YOUR OBJECTIVE: Print the records below from the first line through the line containing "O5 0.00083 -0.00993 -0.00205", both included, word for word.

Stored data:
——————————
O36 0.00077 0.00673 0.00069
Si1 -0.00329 0.02479 -0.00253
Si2 -0.00775 0.03310 0.00118
Si3 0.00816 -0.29447 0.16749
Si4 -0.00065 -0.00453 -0.00017
Si5 0.00542 0.00070 -0.00305
Si6 -0.00368 0.00106 -0.00172
Si7 -0.00438 -0.00068 0.00098
Si8 0.00213 -0.00033 -0.00141
Si9 -0.00013 0.00208 -0.00183
Si10 0.00045 -0.00823 -0.00199
Si11 -0.00401 -0.00563 0.00567
Si12 0.00643 -0.00807 0.00116
Sr1 -0.00183 -0.01058 0.00217
Sr2 -0.00436 -0.00097 -0.00394
Sr3 0.00450 -0.00035 -0.00485
Sr4 0.00410 -0.01092 0.00355
Cd1 0.00019 0.00402 0.00060
Cd2 -0.00135 0.00227 -0.00248
Pb1 -0.00094 -0.00051 -0.00013
Pb2 0.00415 0.00419 0.00187
Pb3 0.00210 0.00107 0.00123
Pb4 -0.00024 -0.00465 0.00183
Pb5 0.00539 -0.01410 0.00518
Pb6 0.00130 0.00261 0.00245

O4 moved by -0.00004 -0.00461 0.01427; energy -130441.197080
O1 0.00108 0.00072 0.00001
O2 -0.00089 -0.00138 0.00253
O3 -0.00264 -0.00169 -0.00130
O4 -0.00221 0.33845 -0.29979
O5 0.00083 -0.00993 -0.00205
O6 0.00165 0.00150 -0.00473
O7 -0.00061 0.00438 0.00053
O8 0.00201 -0.00038 -0.00011
O9 0.00021 -0.00092 0.00270
O10 -0.00039 -0.00187 0.00278
O11 0.01186 -0.02524 -0.00303
O12 0.00062 0.00019 -0.00710
O13 -0.00017 -0.00022 0.00385
O14 0.00166 -0.00130 -0.00369
O15 0.00148 -0.00395 -0.00110
O16 0.00000 -0.00072 -0.00066
O17 -0.00078 -0.02384 0.04827
O18 0.00052 -0.00095 0.00300
O19 0.00339 -0.00760 -0.00148
O20 -0.00044 0.00109 -0.00168
O21 0.00152 0.00443 0.00367
O22 0.00012 -0.00016 0.00274
O23 -0.00149 -0.00010 0.00297
O24 -0.00198 -0.00252 0.00074
O25 0.00107 -0.00350 0.00060
O26 -0.00295 0.00506 -0.00413
O27 -0.00897 -0.02439 -0.00353
O28 -0.00335 0.00343 -0.00151
O29 0.00000 -0.00213 0.00241
O30 0.00029 -0.00244 0.00713
O31 -0.00431 -0.00175 -0.00255
O32 0.00067 -0.00255 0.00485
O33 0.00000 0.00228 0.00131
O34 -0.00026 0.00539 0.01599
O35 -0.00021 -0.00211 0.00397
O36 0.00276 0.00356 -0.00110
Si1 -0.00163 0.01312 -0.00058
Si2 -0.00487 0.01574 0.00183
Si3 -0.00200 -0.26398 0.23267
Si4 0.00093 0.00108 0.00696
Si5 0.00492 0.00455 -0.00436
Si6 -0.00300 0.00392 -0.00274
Si7 -0.00425 -0.00172 -0.00287
Si8 0.00102 -0.00104 -0.00377
Si9 -0.00008 0.00309 -0.00651
Si10 -0.00004 0.00201 -0.00996
Si11 0.00266 -0.00649 0.00546
Si12 -0.00030 -0.00640 0.00478
Sr1 0.00037 -0.00223 0.00775
Sr2 -0.00731 0.00163 -0.00556
Sr3 0.00757 0.00258 -0.00708
Sr4 0.00119 -0.00294 0.01041
Cd1 0.00069 0.00196 -0.00193
Cd2 -0.00046 0.00232 0.00017
Pb1 -0.00117 -0.00081 -0.00124
Pb2 0.00187 0.00109 0.00133
Pb3 0.00123 -0.00318 0.00333
Pb4 -0.00017 -0.00799 -0.00829
Pb5 0.00141 -0.00046 0.01156
Pb6 0.00132 -0.00470 -0.00188

O4 moved by 0.00004 0.00461 -0.01427; energy -130441.197188
O1 0.00030 0.00029 -0.00174
O2 -0.00049 0.00038 -0.00078
O3 0.00227 0.00498 0.00268
O4 0.00201 -0.31390 0.28609
O5 0.00221 0.00868 0.00218
O6 -0.00129 -0.00482 0.00333
O7 0.00055 0.00005 -0.00301
O8 0.00077 0.00071 -0.00268
O9 -0.00082 -0.00091 -0.00129
O10 0.00102 0.00371 -0.00419
O11 -0.01087 0.02303 0.00204
O12 0.00034 -0.00268 0.00372
O13 0.00114 -0.00005 -0.00344
O14 -0.00554 0.00136 0.00496
O15 -0.00083 0.00352 -0.00206
O16 0.00021 0.00098 0.00123
O17 -0.00020 0.02560 -0.04365
O18 -0.00071 0.00449 -0.00395
O19 -0.00227 0.00747 0.00114
O20 -0.00068 -0.00094 0.00201
O21 0.00178 -0.00116 -0.00260
O22 0.00006 0.00046 -0.00277
O23 -0.00130 -0.00024 -0.00015
O24 -0.00131 -0.00073 -0.00178
O25 0.00283 0.00341 -0.00189
O26 -0.00009 -0.00387 0.00393
O27 0.00997 0.02275 0.00366
O28 0.00237 -0.00168 0.00115
O29 0.00016 -0.00140 -0.00146
O30 0.00033 0.00271 -0.00742
O31 0.00364 0.00216 0.00570
O32 -0.00060 -0.00186 -0.00234
O33 -0.00098 -0.00199 -0.00170
O34 0.00008 -0.00584 -0.01616
O35 -0.00040 0.00182 -0.00365
O36 -0.00376 -0.00126 0.00186
Si1 -0.00247 -0.01238 0.00044
Si2 0.00286 -0.01545 0.00071
Si3 -0.00026 0.24072 -0.22340
Si4 0.00132 -0.00168 -0.00322
Si5 0.00202 -0.00229 0.00401
Si6 -0.00060 -0.00235 0.00563
Si7 -0.00271 -0.00057 0.00319
Si8 0.00259 -0.00055 0.00085
Si9 0.00027 0.00206 0.00419
Si10 -0.00015 -0.00715 0.01228
Si11 0.00141 0.00569 -0.00524
Si12 0.00235 0.00604 -0.00722
Sr1 0.00210 0.00404 -0.00885
Sr2 0.00517 -0.00347 0.00641
Sr3 -0.00549 -0.00263 0.00529
Sr4 -0.00363 0.00295 -0.00887
Cd1 0.00017 -0.00136 0.00148
Cd2 -0.00040 -0.00289 0.00027
Pb1 -0.00069 0.00055 0.00202
Pb2 -0.00081 -0.00238 -0.00130
Pb3 -0.00049 -0.00190 -0.00055
Pb4 -0.00057 0.01297 0.00547
Pb5 -0.00247 0.00184 -0.01162
Pb6 0.00055 0.00497 0.00107

O5 moved by 0.01500 0.00000 0.00000; energy -130441.197213
O1 -0.00092 0.00010 0.00080
O2 -0.00154 -0.00008 0.00254
O3 0.01800 0.00336 0.00235
O4 0.00137 0.00341 0.00011
O5 -0.36690 0.13812 0.15761
O6 0.00193 0.00013 -0.00245
O7 -0.00703 0.00525 -0.00309
O8 0.00327 -0.00010 -0.00070
O9 -0.00182 0.00025 0.00053
O10 -0.00086 0.00036 -0.00072
O11 0.01312 -0.02470 -0.00675
O12 -0.00026 0.00207 0.00040
O13 0.00147 -0.00036 0.00033
O14 0.00183 0.00111 0.00067
O15 0.00563 -0.00908 -0.03542
O16 -0.00071 0.00688 0.00096
O17 0.00204 -0.00115 -0.00309
O18 0.00045 0.00206 -0.00017
O19 0.06026 -0.00712 -0.01114
O20 0.00143 -0.00226 -0.00133
O21 -0.00061 0.00138 -0.00236
O22 -0.00039 0.00056 -0.00014
O23 0.00230 -0.00107 -0.00053
O24 -0.00272 -0.00632 -0.00297
O25 0.01569 0.00162 -0.00702
O26 -0.00560 -0.00265 -0.00186
O27 0.00774 -0.00193 -0.00037
O28 0.00154 0.00257 -0.00033
O29 -0.00006 0.00063 0.00081
O30 0.00133 -0.00024 -0.00214
O31 -0.00233 -0.00191 0.00150
O32 -0.00138 -0.00290 -0.00049
O33 0.01121 0.00789 -0.00869
O34 0.00050 0.00087 0.00060
O35 -0.00058 0.00043 0.00114
O36 -0.00250 0.00085 0.00052
Si1 -0.03159 0.00384 0.00524
Si2 0.26200 -0.11199 -0.10974
Si3 -0.01286 0.00656 0.00385
Si4 0.00217 -0.00467 0.00198
Si5 0.00845 0.00252 0.00142
Si6 -0.00349 0.00069 0.00023
Si7 0.00181 -0.00213 0.00243
Si8 -0.00024 -0.00131 0.00330
Si9 0.00161 0.00021 -0.00248
Si10 -0.00002 -0.00347 0.00222
Si11 -0.00277 -0.00180 0.00151
Si12 0.00215 0.00249 -0.00103
Sr1 0.00488 0.00180 -0.00383
Sr2 0.00285 0.00213 0.00455
Sr3 -0.00267 -0.00174 -0.00011
Sr4 -0.00442 -0.00279 -0.00236
Cd1 -0.00556 -0.00281 0.00525
Cd2 -0.00353 0.00188 -0.00036
Pb1 -0.00250 0.00138 0.00145
Pb2 0.01072 -0.00406 0.01292
Pb3 0.01294 -0.00163 -0.00746
Pb4 0.00094 0.00366 0.00069
Pb5 0.00669 -0.00861 0.00367
Pb6 -0.00247 0.00181 -0.00243

O5 moved by -0.01500 0.00000 0.00000; energy -130441.197074
O1 0.00230 0.00090 -0.00250
O2 0.00017 -0.00093 -0.00079
O3 -0.01816 -0.00003 -0.00107
O4 -0.00159 -0.00360 -0.00071
O5 0.38864 -0.15277 -0.17072
O6 -0.00153 -0.00343 0.00105
O7 0.00691 -0.00079 0.00057
O8 -0.00048 0.00042 -0.00213
O9 0.00119 -0.00206 0.00087
O10 0.00148 0.00147 -0.00067
O11 -0.01195 0.02253 0.00602
O12 0.00122 -0.00457 -0.00381
O13 -0.00048 0.00007 0.00007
——————————
YOUR RESPONSE:
O36 0.00077 0.00673 0.00069
Si1 -0.00329 0.02479 -0.00253
Si2 -0.00775 0.03310 0.00118
Si3 0.00816 -0.29447 0.16749
Si4 -0.00065 -0.00453 -0.00017
Si5 0.00542 0.00070 -0.00305
Si6 -0.00368 0.00106 -0.00172
Si7 -0.00438 -0.00068 0.00098
Si8 0.00213 -0.00033 -0.00141
Si9 -0.00013 0.00208 -0.00183
Si10 0.00045 -0.00823 -0.00199
Si11 -0.00401 -0.00563 0.00567
Si12 0.00643 -0.00807 0.00116
Sr1 -0.00183 -0.01058 0.00217
Sr2 -0.00436 -0.00097 -0.00394
Sr3 0.00450 -0.00035 -0.00485
Sr4 0.00410 -0.01092 0.00355
Cd1 0.00019 0.00402 0.00060
Cd2 -0.00135 0.00227 -0.00248
Pb1 -0.00094 -0.00051 -0.00013
Pb2 0.00415 0.00419 0.00187
Pb3 0.00210 0.00107 0.00123
Pb4 -0.00024 -0.00465 0.00183
Pb5 0.00539 -0.01410 0.00518
Pb6 0.00130 0.00261 0.00245

O4 moved by -0.00004 -0.00461 0.01427; energy -130441.197080
O1 0.00108 0.00072 0.00001
O2 -0.00089 -0.00138 0.00253
O3 -0.00264 -0.00169 -0.00130
O4 -0.00221 0.33845 -0.29979
O5 0.00083 -0.00993 -0.00205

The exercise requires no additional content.